# TASK STATEMENT
Entries follow. Give back exactly the lines starting at the one containing "With r2SCAN, we" and ending at the one containing "Calculations on a pair", and no other lines.
:: MATERIAL SHOWN ::
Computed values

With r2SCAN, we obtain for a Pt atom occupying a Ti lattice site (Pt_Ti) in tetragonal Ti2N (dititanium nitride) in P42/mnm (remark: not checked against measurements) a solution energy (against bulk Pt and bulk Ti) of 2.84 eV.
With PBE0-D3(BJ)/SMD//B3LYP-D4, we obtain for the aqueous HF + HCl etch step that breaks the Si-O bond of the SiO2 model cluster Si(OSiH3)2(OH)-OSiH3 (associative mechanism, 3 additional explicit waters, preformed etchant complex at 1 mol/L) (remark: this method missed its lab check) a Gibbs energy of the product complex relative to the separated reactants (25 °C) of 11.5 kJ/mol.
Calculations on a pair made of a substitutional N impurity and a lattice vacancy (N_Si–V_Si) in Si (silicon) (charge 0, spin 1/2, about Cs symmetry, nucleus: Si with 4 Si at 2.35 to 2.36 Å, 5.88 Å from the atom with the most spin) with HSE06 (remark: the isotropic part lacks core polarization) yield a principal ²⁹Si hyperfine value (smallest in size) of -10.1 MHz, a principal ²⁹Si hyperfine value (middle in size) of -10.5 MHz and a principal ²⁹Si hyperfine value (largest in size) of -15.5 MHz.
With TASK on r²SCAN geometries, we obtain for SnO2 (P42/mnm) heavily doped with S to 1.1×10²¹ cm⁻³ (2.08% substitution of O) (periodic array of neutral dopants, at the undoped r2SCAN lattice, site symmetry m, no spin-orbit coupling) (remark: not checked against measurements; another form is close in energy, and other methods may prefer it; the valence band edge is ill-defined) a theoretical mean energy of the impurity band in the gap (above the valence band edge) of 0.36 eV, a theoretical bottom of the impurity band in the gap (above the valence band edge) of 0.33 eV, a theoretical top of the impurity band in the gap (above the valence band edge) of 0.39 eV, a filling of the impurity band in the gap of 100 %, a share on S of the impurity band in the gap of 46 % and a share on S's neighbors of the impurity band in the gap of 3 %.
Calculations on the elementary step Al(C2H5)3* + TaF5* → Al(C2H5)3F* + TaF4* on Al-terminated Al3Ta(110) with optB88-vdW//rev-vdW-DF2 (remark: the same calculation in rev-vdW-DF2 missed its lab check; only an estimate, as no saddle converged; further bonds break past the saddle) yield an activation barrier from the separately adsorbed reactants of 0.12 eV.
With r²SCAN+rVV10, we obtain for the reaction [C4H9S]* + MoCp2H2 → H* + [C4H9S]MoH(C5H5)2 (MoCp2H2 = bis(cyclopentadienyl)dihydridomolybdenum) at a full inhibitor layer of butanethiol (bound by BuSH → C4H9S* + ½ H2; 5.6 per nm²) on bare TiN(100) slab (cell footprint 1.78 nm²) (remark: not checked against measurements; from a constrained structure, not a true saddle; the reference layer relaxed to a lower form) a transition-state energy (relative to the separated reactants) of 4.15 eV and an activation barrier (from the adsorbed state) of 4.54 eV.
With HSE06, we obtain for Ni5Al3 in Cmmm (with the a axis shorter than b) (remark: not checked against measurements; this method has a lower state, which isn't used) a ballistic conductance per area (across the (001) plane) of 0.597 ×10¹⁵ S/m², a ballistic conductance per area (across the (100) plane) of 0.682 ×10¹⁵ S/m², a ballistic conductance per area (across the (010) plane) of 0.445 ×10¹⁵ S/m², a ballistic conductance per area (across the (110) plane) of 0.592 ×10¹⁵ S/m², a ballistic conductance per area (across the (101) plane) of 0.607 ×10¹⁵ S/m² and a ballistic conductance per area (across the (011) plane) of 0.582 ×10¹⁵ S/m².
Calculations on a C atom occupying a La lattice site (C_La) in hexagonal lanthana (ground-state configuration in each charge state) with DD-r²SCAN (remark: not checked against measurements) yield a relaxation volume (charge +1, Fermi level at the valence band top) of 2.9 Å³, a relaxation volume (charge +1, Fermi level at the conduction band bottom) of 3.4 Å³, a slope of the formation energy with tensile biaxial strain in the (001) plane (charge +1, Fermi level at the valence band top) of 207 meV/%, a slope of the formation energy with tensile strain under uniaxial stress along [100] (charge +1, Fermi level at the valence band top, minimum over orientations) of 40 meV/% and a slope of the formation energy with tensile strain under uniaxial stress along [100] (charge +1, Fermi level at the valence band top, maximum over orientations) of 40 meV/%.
:::
:: MATERIAL SHOWN ::
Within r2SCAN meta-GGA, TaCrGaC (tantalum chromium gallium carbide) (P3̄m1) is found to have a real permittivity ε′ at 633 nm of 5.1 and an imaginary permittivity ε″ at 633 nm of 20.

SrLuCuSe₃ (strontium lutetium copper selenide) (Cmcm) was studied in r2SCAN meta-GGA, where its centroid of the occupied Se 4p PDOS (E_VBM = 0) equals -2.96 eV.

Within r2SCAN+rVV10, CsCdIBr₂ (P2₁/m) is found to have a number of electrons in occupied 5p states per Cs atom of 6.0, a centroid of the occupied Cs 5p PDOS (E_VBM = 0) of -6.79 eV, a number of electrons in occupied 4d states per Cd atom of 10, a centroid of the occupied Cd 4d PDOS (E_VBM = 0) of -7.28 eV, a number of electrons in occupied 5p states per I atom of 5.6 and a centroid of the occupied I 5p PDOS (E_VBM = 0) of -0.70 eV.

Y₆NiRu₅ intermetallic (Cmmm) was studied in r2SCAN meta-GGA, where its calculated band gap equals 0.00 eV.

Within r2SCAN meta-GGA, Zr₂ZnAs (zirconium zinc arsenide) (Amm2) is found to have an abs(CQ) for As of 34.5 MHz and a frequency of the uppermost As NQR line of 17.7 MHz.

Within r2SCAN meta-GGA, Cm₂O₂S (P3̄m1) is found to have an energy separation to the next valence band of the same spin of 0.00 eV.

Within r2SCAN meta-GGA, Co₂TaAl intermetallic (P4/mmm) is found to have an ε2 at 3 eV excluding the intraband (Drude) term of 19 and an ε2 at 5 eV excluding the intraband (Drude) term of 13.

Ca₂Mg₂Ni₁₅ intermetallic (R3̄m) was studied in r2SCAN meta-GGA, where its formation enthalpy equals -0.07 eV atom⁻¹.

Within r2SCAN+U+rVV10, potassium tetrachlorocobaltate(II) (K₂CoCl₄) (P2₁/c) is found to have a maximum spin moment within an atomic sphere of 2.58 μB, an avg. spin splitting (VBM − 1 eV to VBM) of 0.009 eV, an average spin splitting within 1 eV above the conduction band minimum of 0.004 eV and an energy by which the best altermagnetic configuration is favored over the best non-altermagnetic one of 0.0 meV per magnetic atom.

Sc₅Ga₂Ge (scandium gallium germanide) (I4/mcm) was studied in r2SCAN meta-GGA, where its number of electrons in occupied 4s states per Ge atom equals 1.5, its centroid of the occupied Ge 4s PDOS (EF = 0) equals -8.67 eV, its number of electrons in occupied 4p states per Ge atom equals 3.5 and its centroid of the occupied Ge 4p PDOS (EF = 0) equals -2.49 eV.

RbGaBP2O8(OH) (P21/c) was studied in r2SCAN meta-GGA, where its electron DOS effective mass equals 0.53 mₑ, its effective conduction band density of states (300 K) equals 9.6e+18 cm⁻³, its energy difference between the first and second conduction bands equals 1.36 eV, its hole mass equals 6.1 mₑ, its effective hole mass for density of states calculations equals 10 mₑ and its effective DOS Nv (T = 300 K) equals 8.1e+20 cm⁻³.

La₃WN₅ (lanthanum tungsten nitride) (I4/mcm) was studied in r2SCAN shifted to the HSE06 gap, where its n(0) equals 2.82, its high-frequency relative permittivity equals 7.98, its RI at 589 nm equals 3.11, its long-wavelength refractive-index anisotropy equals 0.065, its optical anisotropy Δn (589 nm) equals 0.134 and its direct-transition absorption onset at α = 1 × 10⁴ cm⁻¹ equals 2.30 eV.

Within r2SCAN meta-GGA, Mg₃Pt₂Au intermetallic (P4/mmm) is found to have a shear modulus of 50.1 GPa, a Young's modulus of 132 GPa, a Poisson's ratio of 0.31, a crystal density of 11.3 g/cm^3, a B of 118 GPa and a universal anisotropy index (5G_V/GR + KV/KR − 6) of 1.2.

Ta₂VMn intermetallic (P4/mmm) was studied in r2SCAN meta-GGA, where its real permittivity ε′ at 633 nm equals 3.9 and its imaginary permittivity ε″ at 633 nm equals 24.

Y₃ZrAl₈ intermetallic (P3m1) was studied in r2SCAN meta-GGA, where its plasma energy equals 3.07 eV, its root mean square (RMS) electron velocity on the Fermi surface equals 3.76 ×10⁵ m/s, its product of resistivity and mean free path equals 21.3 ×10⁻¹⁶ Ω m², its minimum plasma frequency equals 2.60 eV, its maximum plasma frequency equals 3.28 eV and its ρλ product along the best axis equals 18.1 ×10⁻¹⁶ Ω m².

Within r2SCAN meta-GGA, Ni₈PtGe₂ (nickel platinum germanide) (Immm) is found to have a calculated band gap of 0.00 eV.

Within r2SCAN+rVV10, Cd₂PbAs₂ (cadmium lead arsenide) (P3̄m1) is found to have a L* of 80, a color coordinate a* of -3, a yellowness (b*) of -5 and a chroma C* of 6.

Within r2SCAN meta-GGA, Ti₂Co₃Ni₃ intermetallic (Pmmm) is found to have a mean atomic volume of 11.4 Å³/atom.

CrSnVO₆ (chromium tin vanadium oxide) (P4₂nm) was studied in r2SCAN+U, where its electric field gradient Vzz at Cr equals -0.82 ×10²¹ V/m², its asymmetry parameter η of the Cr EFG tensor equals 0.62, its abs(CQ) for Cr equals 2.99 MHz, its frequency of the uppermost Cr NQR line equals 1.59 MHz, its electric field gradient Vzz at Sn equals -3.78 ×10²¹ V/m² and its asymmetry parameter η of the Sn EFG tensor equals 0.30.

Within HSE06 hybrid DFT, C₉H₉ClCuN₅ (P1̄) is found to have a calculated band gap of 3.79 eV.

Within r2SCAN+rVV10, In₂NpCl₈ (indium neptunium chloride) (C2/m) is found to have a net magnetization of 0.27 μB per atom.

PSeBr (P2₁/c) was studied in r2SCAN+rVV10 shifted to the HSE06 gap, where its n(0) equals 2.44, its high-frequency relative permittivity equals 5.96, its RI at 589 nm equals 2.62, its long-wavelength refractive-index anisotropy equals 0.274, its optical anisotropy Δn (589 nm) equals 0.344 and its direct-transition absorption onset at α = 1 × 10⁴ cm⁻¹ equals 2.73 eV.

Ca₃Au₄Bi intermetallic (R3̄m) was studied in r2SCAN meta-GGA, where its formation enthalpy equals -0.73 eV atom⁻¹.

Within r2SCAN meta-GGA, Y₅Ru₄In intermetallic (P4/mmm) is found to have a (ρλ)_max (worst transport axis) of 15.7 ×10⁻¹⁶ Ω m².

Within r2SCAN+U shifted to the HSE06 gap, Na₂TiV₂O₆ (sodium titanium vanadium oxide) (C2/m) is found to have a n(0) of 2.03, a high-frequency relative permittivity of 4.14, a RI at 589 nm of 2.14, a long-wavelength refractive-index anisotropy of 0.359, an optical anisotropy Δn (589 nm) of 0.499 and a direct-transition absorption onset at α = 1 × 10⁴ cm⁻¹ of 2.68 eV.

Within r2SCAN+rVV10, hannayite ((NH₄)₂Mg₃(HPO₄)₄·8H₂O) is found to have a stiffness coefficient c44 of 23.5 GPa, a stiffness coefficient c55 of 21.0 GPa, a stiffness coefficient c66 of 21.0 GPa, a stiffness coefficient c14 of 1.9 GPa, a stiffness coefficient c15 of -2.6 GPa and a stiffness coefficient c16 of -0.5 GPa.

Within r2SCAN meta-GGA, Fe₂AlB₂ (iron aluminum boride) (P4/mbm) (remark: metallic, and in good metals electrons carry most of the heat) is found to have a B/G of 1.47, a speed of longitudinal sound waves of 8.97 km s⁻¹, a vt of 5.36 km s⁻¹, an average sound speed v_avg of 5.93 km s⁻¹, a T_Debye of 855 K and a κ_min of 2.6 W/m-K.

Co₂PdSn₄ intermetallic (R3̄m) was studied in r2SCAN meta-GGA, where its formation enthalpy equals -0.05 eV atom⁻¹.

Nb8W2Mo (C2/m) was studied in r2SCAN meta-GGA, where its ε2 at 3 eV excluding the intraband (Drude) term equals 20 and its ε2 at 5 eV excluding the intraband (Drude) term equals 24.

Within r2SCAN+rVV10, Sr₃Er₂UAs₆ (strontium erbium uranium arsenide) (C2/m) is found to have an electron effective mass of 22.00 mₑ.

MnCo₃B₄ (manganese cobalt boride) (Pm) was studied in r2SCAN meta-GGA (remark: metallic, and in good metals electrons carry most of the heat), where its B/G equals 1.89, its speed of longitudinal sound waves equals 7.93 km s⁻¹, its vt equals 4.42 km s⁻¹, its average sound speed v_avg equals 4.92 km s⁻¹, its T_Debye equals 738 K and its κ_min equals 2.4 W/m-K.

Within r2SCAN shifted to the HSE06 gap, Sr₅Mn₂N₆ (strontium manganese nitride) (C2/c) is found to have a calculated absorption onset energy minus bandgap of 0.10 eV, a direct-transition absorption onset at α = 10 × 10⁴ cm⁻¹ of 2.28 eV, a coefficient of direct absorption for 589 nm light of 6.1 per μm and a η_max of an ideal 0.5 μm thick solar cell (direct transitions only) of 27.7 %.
:::
# FINAL ANSWER
With r2SCAN, we obtain for a Pt atom occupying a Ti lattice site (Pt_Ti) in tetragonal Ti2N (dititanium nitride) in P42/mnm (remark: not checked against measurements) a solution energy (against bulk Pt and bulk Ti) of 2.84 eV.
With PBE0-D3(BJ)/SMD//B3LYP-D4, we obtain for the aqueous HF + HCl etch step that breaks the Si-O bond of the SiO2 model cluster Si(OSiH3)2(OH)-OSiH3 (associative mechanism, 3 additional explicit waters, preformed etchant complex at 1 mol/L) (remark: this method missed its lab check) a Gibbs energy of the product complex relative to the separated reactants (25 °C) of 11.5 kJ/mol.
Calculations on a pair made of a substitutional N impurity and a lattice vacancy (N_Si–V_Si) in Si (silicon) (charge 0, spin 1/2, about Cs symmetry, nucleus: Si with 4 Si at 2.35 to 2.36 Å, 5.88 Å from the atom with the most spin) with HSE06 (remark: the isotropic part lacks core polarization) yield a principal ²⁹Si hyperfine value (smallest in size) of -10.1 MHz, a principal ²⁹Si hyperfine value (middle in size) of -10.5 MHz and a principal ²⁹Si hyperfine value (largest in size) of -15.5 MHz.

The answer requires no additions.